Problem requirements: Each line from the one with "triclinic C15H15O2RuS &" through the last line of the records must be output exactly, both ends included.

Provided material:
Calculations on HfZrGe₂O₈ (#82) with DFT (PBEsol) yield a compression modulus of 230 GPa.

Calculated properties

compound & symmetry & theory & energy of formation [eV/atom] \\
\hline
triclinic C15H15O2RuS & P-1 & r2SCAN+rVV10 & -0.14 \\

{"compound": "LaAl4", "space_group": "I4/mmm", "method": "LAK", "near-Fermi-level density of states (DOS, window half-width ≈ 0.2 eV) [states/eV per atom]": 0.469}
{"compound": "CuFe8Ni3", "space_group": "P-3m1", "method": "DFT (r2SCAN)", "near-Fermi-level density of states (DOS, window half-width ≈ 0.4 eV) [states/eV per atom]": 0.832, "spin polarization near E_F [%]": -67.75, "maximum spin magnetic moment on a single atom [μB]": 2.921}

Result below:
triclinic C15H15O2RuS & P-1 & r2SCAN+rVV10 & -0.14 \\

{"compound": "LaAl4", "space_group": "I4/mmm", "method": "LAK", "near-Fermi-level density of states (DOS, window half-width ≈ 0.2 eV) [states/eV per atom]": 0.469}
{"compound": "CuFe8Ni3", "space_group": "P-3m1", "method": "DFT (r2SCAN)", "near-Fermi-level density of states (DOS, window half-width ≈ 0.4 eV) [states/eV per atom]": 0.832, "spin polarization near E_F [%]": -67.75, "maximum spin magnetic moment on a single atom [μB]": 2.921}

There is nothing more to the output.